== WHAT IS NEEDED ==
Below are the entries. Transcribe exactly the lines from the one with "Hf 2.056 6.259 19.462" through the one with "O 4.232 7.923 23.642", ends included, and leave out all others.

++++ RECORDS TO USE

Hf 5.016 4.543 17.924
Hf 10.282 4.526 17.912
O 6.192 6.169 17.853
O 5.674 9.954 17.931
Hf 4.625 1.183 18.124
Hf 9.847 1.147 18.241
O 3.596 3.01 18.449
O 10.302 9.405 18.424
O 8.92 2.96 18.539
O 8.917 5.633 18.748
O 3.742 5.47 19.087
O 8.236 0.675 19.338
O 2.934 8.053 19.34
B 9.797 8.436 19.254
Hf 1.846 9.632 19.264
O 3.103 0.716 19.398
O 8.456 8.226 19.362
Hf 1.992 2.558 19.508
Hf 7.242 2.571 19.518
Hf 2.056 6.259 19.462
Hf 7.248 6.319 19.466
Hf 6.846 9.682 19.483
O 0.615 0.954 19.932
O 0.901 4.353 19.902
O 6.287 4.425 19.884
O 5.822 1.02 19.998
O 0.328 7.846 19.982
O 5.968 7.934 20.013
O 1.841 2.683 21.63
O 7.091 2.686 21.63
O 1.838 6.173 21.631
O 7.09 6.176 21.631
O 1.837 9.674 21.628
O 7.087 9.679 21.626
O 4.563 2.676 21.83
O 9.812 2.677 21.824
O 4.561 6.174 21.831
O 9.811 6.176 21.828
O 4.559 9.672 21.824
O 9.81 9.677 21.818
Hf 0.424 0.927 22.11
Hf 5.672 0.924 22.112
Hf 0.427 4.427 22.114
Hf 5.678 4.426 22.118
Hf 0.424 7.926 22.111
Hf 5.673 7.924 22.114
Hf 3.089 2.673 23.217
Hf 8.339 2.675 23.214
Hf 3.087 6.171 23.219
Hf 8.339 6.176 23.217
Hf 3.086 9.67 23.215
Hf 8.338 9.676 23.21
O 1.79 0.927 23.584
O 4.231 0.918 23.637
O 7.042 0.929 23.583
O 9.483 0.924 23.635
O 1.794 4.426 23.592
O 4.237 4.422 23.643
O 7.045 4.429 23.593
O 9.486 4.424 23.637
O 1.79 7.923 23.587
O 4.232 7.923 23.642
O 7.042 7.93 23.585
O 9.483 7.929 23.636

A slab (B6Hf24Na2O106Si24), relaxed in r2SCAN:
162
Lattice="10.5 0 0 0 10.5 0 0 0 29" pbc="T T F"
O 2.177 1.953 5.208
O 4.917 3.121 5.47
O 10.025 1.533 5.626
O 7.594 2.522 5.722
O 1.139 9.95 5.728
O 7.888 10.375 5.855
Si 1.027 1.058 5.986
Si 3.613 2.255 5.981
O 4.228 0.771 6.154
Si 8.544 1.323 6.27
Si 6.32 3.353 6.307
O 6.665 4.953 6.314
O 7.317 7.693 6.252
O 0.892 7.412 6.466
O 9.104 5.886 6.587
O 3.289 8.769 6.606
O 0.946 4.78 6.808
Si 1.653 8.799 6.775
Si 7.544 6.204 6.894
Si 7.343 9.203 6.855
Si 0.102 6.146 7.116
Si 4.272 9.977 7.124
O 5.803 9.532 7.246
O 3.107 3.1 7.281
O 1.308 1.248 7.591
O 6.145 2.661 7.785
Si 2.081 4.221 7.816
O 8.712 1.345 7.915
O 8.376 9.32 8.135
O 3.034 5.487 8.171
O 1.35 9.315 8.316
O 3.615 0.023 8.509
O 7.179 6.339 8.473
Si 2.012 0.276 8.703
O 10.498 6.438 8.696
Si 8.544 0.18 9.039
O 5.242 4.654 9.117
Si 5.688 3.13 9.247
O 1.598 3.714 9.28
Si 4.069 5.731 9.346
O 4.815 7.166 9.322
Si 6.386 6.976 9.722
O 9.881 0.123 9.905
O 4.47 2.299 9.916
O 7.384 0.239 10.197
O 1.762 0.817 10.198
O 6.969 3.019 10.237
O 7.144 8.279 10.217
Si 10.272 6.247 10.324
O 8.802 5.635 10.63
Si 2.046 4.329 10.732
O 3.262 5.418 10.697
O 10.382 7.681 11.049
Si 0.394 0.615 11.055
O 0.754 5.209 11.135
O 6.337 6.098 11.091
Si 7.281 9.484 11.265
Si 4.002 2.217 11.473
O 2.669 3.134 11.653
O 10.437 1.953 11.829
Si 6.94 2.858 11.838
Si 7.715 5.729 11.827
O 3.884 0.691 11.959
O 8.571 9.222 12.235
O 5.949 9.562 12.168
O 0.571 9.95 12.155
O 5.37 2.736 12.3
Si 10.124 8.629 12.345
O 8.109 1.873 12.353
O 7.383 4.265 12.509
B 9.405 2.394 12.642
Si 4.851 10.408 13.014
O 8.21 6.41 13.172
O 9.613 3.285 13.611
O 0.076 7.97 13.737
O 3.712 9.445 13.796
O 5.607 0.805 14.081
O 3.191 2.169 14.273
O 4.846 4.702 14.329
B 4.022 8.219 14.441
Hf 8.334 4.791 14.476
O 3.135 7.243 14.657
Hf 5.057 2.789 14.859
O 5.353 8.212 14.893
O 7.17 2.949 15.087
Na 7.26 10.105 15.083
O 10.057 5.639 15.213
Hf 2.7 0.658 15.34
Na 0.735 3.439 15.251
Hf 0.918 7.17 15.353
O 1.504 9.388 15.722
B 8.111 2.531 16.037
O 2.016 5.286 15.968
Hf 4.096 5.41 15.985
O 7.559 5.673 16.078
B 5.793 7.893 16.166
O 4.295 0.728 16.445
O 1.359 1.575 16.407
O 9.004 3.519 16.373
O 8.173 1.247 16.52
O 4.549 3.607 16.584
O 6.766 8.569 16.809
O 5.134 6.947 16.926
B 2.024 9.04 16.936
O 2.267 7.71 17.042
O 10.089 7.394 17.075
Hf 9.172 5.489 17.203
B 1.757 5.149 17.377
O 0.533 4.798 17.767
O 2.378 9.844 17.985
O 2.873 5.471 18.119
Hf 1.12 1.078 18.318
Hf 4.596 0.639 18.437
O 10.244 9.998 18.445
Hf 8.374 0.646 18.478
O 6.43 1.47 18.623
O 2.99 1.891 18.725
O 9.881 2.074 18.663
Hf 6.397 7.839 18.794
Hf 3.132 7.402 18.889
O 4.796 9.1 18.873
O 8.355 6.475 18.987
Hf 9.869 8.076 19
O 7.954 9.156 19.117
O 4.879 6.474 19.351
O 1.176 7.07 19.392
O 8.215 3.855 20.116
O 1.24 3.833 20.221
O 4.768 3.791 20.187
O 1.174 1.302 20.424
O 4.712 1.284 20.439
O 8.25 1.318 20.43
Hf 3.004 2.846 20.617
Hf 6.477 2.8 20.593
Hf 9.984 2.857 20.631
O 2.976 7.274 21.007
O 6.478 7.274 21.001
O 9.99 7.27 21.006
Hf 1.248 5.737 21.205
Hf 4.748 5.74 21.204
Hf 8.252 5.738 21.203
O 9.996 4.747 21.711
O 2.997 4.751 21.702
O 6.498 4.754 21.701
O 2.981 9.845 21.683
O 6.486 9.846 21.672
O 9.981 9.841 21.686
Hf 1.226 0.443 22.231
Hf 4.728 0.446 22.221
Hf 8.229 0.445 22.232
O 2.986 1.781 22.386
O 6.485 1.781 22.388
O 9.988 1.777 22.404
Hf 2.983 8.177 22.812
Hf 6.484 8.182 22.807
Hf 9.987 8.173 22.814
O 4.737 6.926 22.945
O 8.238 6.928 22.942
O 1.238 6.922 22.951
O 1.233 9.363 23.532
O 4.739 9.368 23.524
O 8.227 9.366 23.532

A slab (B6Hf24Na2O106Si24), relaxed in r2SCAN:
162
Lattice="10.5 0 0 0 10.5 0 0 0 28" pbc="T T F"
O 7.251 0.693 5.04
O 4.544 0.043 5.123
O 0.292 7.362 5.071
O 1.915 9.595 5.195
O 9.718 9.804 5.156
O 3.735 7.748 5.265
O 5.562 2.706 5.513
O 0.119 4.393 5.488
Si 0.486 8.895 5.64
Si 3.477 9.357 5.646
Si 5.759 1.071 5.677
Si 8.717 0.44 5.772
O 9.642 1.796 5.77
O 4.323 5.068 5.77
Si 0.344 5.976 5.967
Si 3.5 6.407 6.227
Si 5.507 4.121 6.385
O 1.92 6.02 6.445
Si 10.071 3.192 6.482
O 6.832 5.11 6.517
O 9.479 6.137 6.897
O 8.721 3.647 7.247
O 8.28 10.356 7.243
O 5.866 0.78 7.273
O 0.529 8.757 7.274
O 3.595 9.379 7.274
Si 8.234 5.179 7.384
O 0.654 3.058 7.699
O 4.152 6.838 7.654
O 6.113 8.684 7.66
O 5.189 3.599 7.893
Si 6.819 10.139 7.926
Si 4.563 8.34 8.078
O 0.574 0.648 8.27
Si 0.458 9.596 8.646
O 7.423 5.31 8.812
Si 0.713 2.08 8.961
Si 6.122 4.285 9.132
O 6.967 10.445 9.493
O 9.909 8.778 9.628
O 4.441 8.353 9.709
O 1.678 9.357 9.739
O 2.084 2.253 9.816
O 6.863 3.066 9.897
O 9.981 2.277 9.991
O 5.072 5.006 10.13
O 1.661 4.756 10.43
Si 0.68 8.437 10.659
O 1.317 6.998 10.851
Si 2.077 3.325 11.044
B 2.148 5.913 10.976
Si 6.79 10.481 11.092
Si 4.459 8.64 11.317
Si 7.094 2.984 11.503
O 5.288 10.036 11.465
Si 9.92 2.354 11.618
O 3.353 5.942 11.612
Si 4.575 4.703 11.685
O 7.967 9.529 11.699
O 6.912 1.411 11.82
O 3.53 3.381 11.765
O 8.645 3.297 11.957
O 3.024 8.869 12.018
O 0.917 2.844 12.095
O 0.122 8.894 12.131
O 9.762 0.878 12.243
O 6.004 3.956 12.179
O 5.348 7.608 12.257
Si 9.318 9.862 12.543
Na 3.208 0.996 12.88
O 4.798 5.448 13.636
O 1.092 6.368 13.553
Hf 1.956 8.127 13.598
Si 5.067 7.107 13.789
O 8.976 9.583 14.07
O 1.508 9.983 14.278
B 0.267 5.728 14.428
O 3.676 7.613 14.393
O 2.867 4.112 14.743
O 0.47 4.367 14.696
O 5.639 10.238 14.747
O 6.267 7.404 14.831
O 3.643 1.131 15.024
O 5.588 3.409 14.973
Si 4.408 4.51 14.991
O 9.804 6.418 15.072
B 1.593 3.791 15.224
Hf 7.366 9.307 15.168
B 4.594 0.263 15.442
B 1.443 9.682 15.604
O 1.588 8.324 15.898
O 1.465 2.878 16.228
B 5.952 2.906 16.232
Na 9.531 1.727 16.433
O 4.507 5.355 16.412
O 1.281 0.113 16.61
O 7.891 0.053 16.564
O 7.202 2.928 16.681
O 7.937 8.029 16.656
O 4.393 10.473 16.801
Hf 2.948 1.593 17.05
O 4.785 2.637 17.001
O 1.048 5.739 17.002
Hf 9.601 6.643 17.047
O 7.915 5.506 17.051
Hf 6.288 6.82 17.133
O 4.53 7.849 17.089
Hf 2.753 6.939 17.247
O 9.986 8.369 18.067
O 9.774 3.145 18.188
Hf 7.997 9.661 18.346
O 2.707 3.123 18.448
Hf 7.906 3.957 18.407
Hf 0.92 4.23 18.398
Hf 4.599 4.09 18.535
O 2.526 8.388 18.532
Hf 4.683 9.403 18.487
Hf 0.923 9.688 18.481
O 6.428 8.26 18.585
O 2.735 0.459 18.803
O 2.913 5.675 18.821
O 6.006 5.654 18.765
O 6.251 0.205 18.891
O 9.725 0.311 18.871
O 9.788 5.627 18.874
O 6.225 3.155 19.093
O 0.991 4.49 20.523
O 4.491 4.489 20.521
O 7.988 4.491 20.524
O 0.993 9.741 20.52
O 4.489 9.738 20.522
O 7.988 9.74 20.519
O 0.991 1.767 20.716
O 4.49 1.764 20.716
O 7.989 1.767 20.715
O 0.989 7.016 20.714
O 4.49 7.013 20.716
O 7.989 7.015 20.715
Hf 2.739 0.65 21.007
Hf 6.239 0.65 21.006
Hf 9.74 0.653 21.003
Hf 2.739 5.899 21.004
Hf 6.239 5.899 21.007
Hf 9.739 5.901 21.007
Hf 0.991 3.236 22.107
Hf 4.491 3.235 22.105
Hf 7.99 3.235 22.106
Hf 0.991 8.486 22.103
Hf 4.49 8.483 22.105
Hf 7.99 8.486 22.102
O 2.74 2.086 22.533
O 6.241 2.086 22.532
O 9.74 2.088 22.531
O 2.741 4.527 22.477
O 6.237 4.526 22.479
O 9.74 4.529 22.479
O 2.739 7.335 22.529
O 6.24 7.336 22.531
O 9.74 7.339 22.53
O 2.739 9.777 22.479
O 6.24 9.777 22.478
O 9.739 9.779 22.472

A slab (B6Hf24Na2O106Si24), relaxed in r2SCAN:
162
Lattice="10.5 0 0 0 10.5 0 0 0 29" pbc="T T F"
O 6.674 5.241 5.472
O 9.338 4.465 5.612
O 5.724 2.921 5.716
O 8.583 6.984 5.701
O 5.652 0.36 5.845
O 3.814 4.537 5.927
O 0.122 8.522 5.943
O 7.84 9.416 5.939
O 0.932 2.723 5.988
Si 8.158 5.497 6.101
O 5.369 8.294 6.092
O 1.144 0.239 6.186
Si 5.435 4.437 6.17
O 3.397 1.702 6.279
O 3.029 6.829 6.308
Si 9.041 8.372 6.357
Si 5.002 1.686 6.462
Si 6.322 9.556 6.505
Si 0.051 3.935 6.566
Si 1.845 1.586 6.689
O 1.177 5.092 6.788
O 2.973 9.179 6.833
Si 1.333 9.261 6.79
Si 2.759 5.348 6.889
Si 4.019 7.942 6.924
O 5.596 4.886 7.733
O 8.157 5.403 7.729
O 5.412 1.902 8.007
O 9.838 3.473 7.961
O 8.956 8.503 7.979
O 6.14 9.698 8.123
O 1.737 1.59 8.308
O 0.969 8.95 8.347
O 4.577 7.365 8.36
O 3.217 5.222 8.472
Si 8.679 4.283 8.779
Si 4.744 5.787 8.786
O 9.903 0.354 9.041
Si 9.995 9.21 8.992
O 7.448 3.324 9.237
Si 0.738 1.207 9.563
Si 4.938 1.79 9.551
Si 5.998 10.115 9.637
O 4.5 0.216 9.837
O 6.64 1.19 9.935
O 9.332 5.081 10.015
B 7.535 2.267 10.105
O 0.198 2.536 10.319
O 5.356 5.739 10.272
O 9.718 8.539 10.394
O 4.573 2.919 10.513
O 6.664 9.097 10.625
O 1.39 0.309 10.77
O 8.261 2.208 11.22
Si 9.132 5.31 11.614
Si 9.802 2.535 11.679
O 7.532 5.406 11.802
Si 5.968 5.84 11.783
Si 9.701 8.23 11.97
O 9.923 6.629 12.133
Si 6.708 8.716 12.218
O 9.775 4.003 12.335
O 5.873 7.357 12.321
Si 0.944 0.18 12.362
O 10.248 1.296 12.594
Na 5.362 2.537 12.618
O 8.266 8.59 12.598
O 0.355 9.155 12.622
O 5.168 4.956 12.857
O 6.001 9.869 13.046
O 2.057 0.471 13.43
O 1.606 4.035 14.211
Si 5.041 4.954 14.526
Si 5.534 10.087 14.607
O 5.708 1.212 14.694
Na 1.609 7.158 14.715
O 5.084 3.367 14.783
O 3.51 5.423 14.869
O 4.015 9.713 14.863
O 8.653 3.557 15.06
B 2.415 4.572 15.131
O 6.301 5.594 15.241
B 4.857 2.125 15.255
Hf 2.361 0.245 15.412
O 10.268 5.793 15.458
Hf 0.06 3.563 15.587
O 6.498 9.247 15.578
O 3.766 1.812 15.977
O 1.524 9.057 15.963
O 1.118 1.8 16.148
O 1.976 4.425 16.444
Hf 7.778 4.734 16.422
B 10.082 6.402 16.637
B 6.079 9.181 16.919
O 8.838 6.524 17.258
O 9.601 3.995 17.352
O 0.637 6.847 17.455
O 5.622 8.07 17.464
O 2.906 0.06 17.615
O 6.714 3.692 17.627
O 6.091 10.414 17.59
Hf 2.561 2.222 17.798
O 3.191 7.041 17.818
Hf 2.032 8.668 17.865
O 3.834 3.77 18.044
O 9.161 0.025 18.119
Hf 2.233 5.29 18.365
O 1.18 3.214 18.738
O 0.333 8.911 18.942
B 9.615 9.544 18.887
Hf 4.483 0.089 19.245
Hf 7.404 0.287 19.201
Hf 5.45 3.798 19.216
Hf 4.911 7.314 19.244
Hf 9.788 3.621 19.318
O 5.985 5.693 19.264
Hf 9.758 6.881 19.25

++++++++

== RESPONSE FOR THIS EXERCISE ==
Hf 2.056 6.259 19.462
Hf 7.248 6.319 19.466
Hf 6.846 9.682 19.483
O 0.615 0.954 19.932
O 0.901 4.353 19.902
O 6.287 4.425 19.884
O 5.822 1.02 19.998
O 0.328 7.846 19.982
O 5.968 7.934 20.013
O 1.841 2.683 21.63
O 7.091 2.686 21.63
O 1.838 6.173 21.631
O 7.09 6.176 21.631
O 1.837 9.674 21.628
O 7.087 9.679 21.626
O 4.563 2.676 21.83
O 9.812 2.677 21.824
O 4.561 6.174 21.831
O 9.811 6.176 21.828
O 4.559 9.672 21.824
O 9.81 9.677 21.818
Hf 0.424 0.927 22.11
Hf 5.672 0.924 22.112
Hf 0.427 4.427 22.114
Hf 5.678 4.426 22.118
Hf 0.424 7.926 22.111
Hf 5.673 7.924 22.114
Hf 3.089 2.673 23.217
Hf 8.339 2.675 23.214
Hf 3.087 6.171 23.219
Hf 8.339 6.176 23.217
Hf 3.086 9.67 23.215
Hf 8.338 9.676 23.21
O 1.79 0.927 23.584
O 4.231 0.918 23.637
O 7.042 0.929 23.583
O 9.483 0.924 23.635
O 1.794 4.426 23.592
O 4.237 4.422 23.643
O 7.045 4.429 23.593
O 9.486 4.424 23.637
O 1.79 7.923 23.587
O 4.232 7.923 23.642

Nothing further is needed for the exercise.